What the task requires – Reproduce verbatim the lines of the material below, starting at the line with "GeLuNi: 16.75" and ending at the line with "Sr2NiAg3Si2 (P3m1) was", both inclusive; skip the rest.

Start of Information provided

Estimates, from a fitted model

Columns: ML-estimated thermal conductivity k [W/(m K)]; ML-estimated compression modulus [GPa]; ML-estimated highest Γ-point phonon frequency [cm⁻¹]
Ho2Tm3P5 4.96 100 300
Ta2NiS6 8.4 53 420
KCo(WO4)2 2.51 50 1000
GdAgTe2 0.88 44 160
SeFeBi 2.50 63 250
monoclinic HfBr4 (P2/c, No. 13) 0.96 12 260
rhombohedral FeCdO2 (R-3m, No. 166) 5.5 140 480
Y3TaVN3O17 2.11 78 1400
| Formula | Space group | Theory | Valence-band spin-splitting energy [meV] |
|---|---|---|---|
| Ru2Si3 | P-4c2 | ML-r²SCAN+SOC | 0.00 |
Estimates, from a fitted model

compound | ML-estimated average volume per atom [Å^3]
NaSi2SeH6PO3: 14.03
O$_2$RbS$_2$Tc: 23.4
SeAg14ClO5F7 (P21/c): 15.64
Cu$_2$Dy$_2$O$_5$: 13.18
BrC$_6$CdCl$_6$NO$_3$: 21.3
V3BO9: 12.97
RbSeNO3F4: 15.57
Cl$_3$GaO$_9$: 14.46
SrZrCl6: 29.5
Ba$_{0.25}$Rb$_{0.75}$GdAuSe$_3$: 27.5
CsSbHO3F: 16.12
Br$_6$ClGa$_7$N$_5$Zn: 20.7
Rb2Ag14Pr3O14 (Immm): 16.60
GeH$_{20}$C$_6$N$_4$: 8.83
Zr$_2$H$_{12}$C$_4$Cl$_2$O: 11.33
Ca4TaAlO8: 12.37
C$_7$H$_6$CrFO$_2$: 10.70
Ce$_{0.58}$Sm$_{0.42}$Co$_3$B$_2$: 11.34
Rb2NbAgTe4: 37.7
CsF$_7$Na$_2$Si: 14.88
C$_5$N$_{10}$Nd$_2$Ni$_2$Zr$_4$: 12.83
As$_2$Ba$_2$O$_9$V: 15.44
CuPtZn$_2$: 13.57
Sr2C(NF)2: 16.67
As$_3$SeSr: 25.8
Ti3CrFe6Cl27: 24.3
F$_7$MnNa$_3$: 12.71
GeLuNi: 16.75
LiPH21N7O3 (P-1): 8.28
EuFeGe (P4/nmm, #129): 21.1
CsHS$_5$N$_4$C$_3$: 18.64
As$_2$CuEu: 20.4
Output of a DFT surrogate for known or invented materials (not simulated directly):

Within ML-DFT-r2SCAN, Zr7As2Al2 (Imm2) is found to have a minimum plasma frequency of 1.61 eV.

Zr3Rh3Si (C2/m) was studied in ML-DFT-r2SCAN, where its minimum plasma frequency equals 2.26 eV.

CaLa2Mn2O7 (I4/mmm) was studied in ML-r2SCAN+U, where its minimum plasma frequency equals 0.25 eV.

Mn3IrN (P-4m2) was studied in ML-DFT-r2SCAN, where its minimum plasma frequency equals 2.10 eV.

Tb2Ti2B24C (Amm2) was studied in ML-DFT-r2SCAN, where its minimum plasma frequency equals 2.26 eV.

TaAl3Zn14Sn7 (Cmcm) was studied in ML-DFT-r2SCAN, where its minimum plasma frequency equals 2.89 eV.

Mn2TiSe6 (C2/m) was studied in ML-r2SCAN+rVV10, where its minimum plasma frequency equals 0.62 eV.

Ge5Sn7 (Pmm2) was studied in ML-DFT-r2SCAN, where its minimum plasma frequency equals 2.89 eV.

YCo2RuGa4 (R-3m) was studied in ML-DFT-r2SCAN, where its minimum plasma frequency equals 1.47 eV.

Within ML-DFT-r2SCAN, La2Al3Si (Pmm2) is found to have a minimum plasma frequency of 2.88 eV.

Within ML-DFT-r2SCAN, V8Rh2Ge (C2/m) is found to have a minimum plasma frequency of 2.02 eV.

NbW6Ta5 (Immm) was studied in ML-DFT-r2SCAN, where its minimum plasma frequency equals 7.12 eV.

FeCo3Ni4Ge4 (P-1) was studied in ML-DFT-r2SCAN, where its minimum plasma frequency equals 2.34 eV.

U2Zn2C3 (C2/m) was studied in ML-DFT-r2SCAN, where its minimum plasma frequency equals 1.08 eV.

Within ML-DFT-r2SCAN, In3TiP5 (P63/mcm) is found to have a minimum plasma frequency of 2.60 eV.

Sr2NiAg3Si2 (P3m1) was studied in ML-DFT-r2SCAN, where its minimum plasma frequency equals 1.42 eV.

Ir2CuSn (Pmmn) was studied in ML-DFT-r2SCAN, where its minimum plasma frequency equals 4.43 eV.

BaAl2Ga2 (I4/mmm) was studied in ML-DFT-r2SCAN, where its minimum plasma frequency equals 2.91 eV.

Within ML-DFT-r2SCAN, Pt3CrS8 (P63mc) is found to have a minimum plasma frequency of 0.57 eV.

Within ML-DFT-r2SCAN, TiMoC2 (Pnma) is found to have a minimum plasma frequency of 2.36 eV.

Within ML-DFT-r2SCAN, Re2CoAl8 (C2/m) is found to have a minimum plasma frequency of 1.87 eV.

Within ML-DFT-r2SCAN, Sc2ZrCrGa4 (Amm2) is found to have a minimum plasma frequency of 1.59 eV.

Fe3NiRh2Ga3 (P-62m) was studied in ML-DFT-r2SCAN, where its minimum plasma frequency equals 3.89 eV.

Within ML-DFT-r2SCAN, Y4Pt2Ag (R-3m) is found to have a minimum plasma frequency of 3.51 eV.

Ti7Ni3 (Cm) was studied in ML-DFT-r2SCAN, where its minimum plasma frequency equals 1.23 eV.

Hf2Nb3V4Si2Mo3 (P-4) was studied in ML-DFT-r2SCAN, where its minimum plasma frequency equals 2.22 eV.

Mn3Co4Ni3Ir4Pd3Rh (Pmmm) was studied in ML-DFT-r2SCAN, where its minimum plasma frequency equals 3.12 eV.

Within ML-DFT-r2SCAN, CoMn2Ir (P4mm) is found to have a minimum plasma frequency of 2.78 eV.

Within ML-DFT-r2SCAN, Y5Si (P21/m) is found to have a minimum plasma frequency of 1.11 eV.

Within ML-DFT-r2SCAN, Rh2ZrZn3 (Pm) is found to have a minimum plasma frequency of 2.75 eV.

Within ML-DFT-r2SCAN, Sr24Nb8GaAg6Pd9 (Fmmm) is found to have a minimum plasma frequency of 1.11 eV.

Within ML-DFT-r2SCAN, Nb12LiSc3 (Pmmm) is found to have a minimum plasma frequency of 2.77 eV.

End of Information provided

Exercise response –
GeLuNi: 16.75
LiPH21N7O3 (P-1): 8.28
EuFeGe (P4/nmm, #129): 21.1
CsHS$_5$N$_4$C$_3$: 18.64
As$_2$CuEu: 20.4
Output of a DFT surrogate for known or invented materials (not simulated directly):

Within ML-DFT-r2SCAN, Zr7As2Al2 (Imm2) is found to have a minimum plasma frequency of 1.61 eV.

Zr3Rh3Si (C2/m) was studied in ML-DFT-r2SCAN, where its minimum plasma frequency equals 2.26 eV.

CaLa2Mn2O7 (I4/mmm) was studied in ML-r2SCAN+U, where its minimum plasma frequency equals 0.25 eV.

Mn3IrN (P-4m2) was studied in ML-DFT-r2SCAN, where its minimum plasma frequency equals 2.10 eV.

Tb2Ti2B24C (Amm2) was studied in ML-DFT-r2SCAN, where its minimum plasma frequency equals 2.26 eV.

TaAl3Zn14Sn7 (Cmcm) was studied in ML-DFT-r2SCAN, where its minimum plasma frequency equals 2.89 eV.

Mn2TiSe6 (C2/m) was studied in ML-r2SCAN+rVV10, where its minimum plasma frequency equals 0.62 eV.

Ge5Sn7 (Pmm2) was studied in ML-DFT-r2SCAN, where its minimum plasma frequency equals 2.89 eV.

YCo2RuGa4 (R-3m) was studied in ML-DFT-r2SCAN, where its minimum plasma frequency equals 1.47 eV.

Within ML-DFT-r2SCAN, La2Al3Si (Pmm2) is found to have a minimum plasma frequency of 2.88 eV.

Within ML-DFT-r2SCAN, V8Rh2Ge (C2/m) is found to have a minimum plasma frequency of 2.02 eV.

NbW6Ta5 (Immm) was studied in ML-DFT-r2SCAN, where its minimum plasma frequency equals 7.12 eV.

FeCo3Ni4Ge4 (P-1) was studied in ML-DFT-r2SCAN, where its minimum plasma frequency equals 2.34 eV.

U2Zn2C3 (C2/m) was studied in ML-DFT-r2SCAN, where its minimum plasma frequency equals 1.08 eV.

Within ML-DFT-r2SCAN, In3TiP5 (P63/mcm) is found to have a minimum plasma frequency of 2.60 eV.

Sr2NiAg3Si2 (P3m1) was studied in ML-DFT-r2SCAN, where its minimum plasma frequency equals 1.42 eV.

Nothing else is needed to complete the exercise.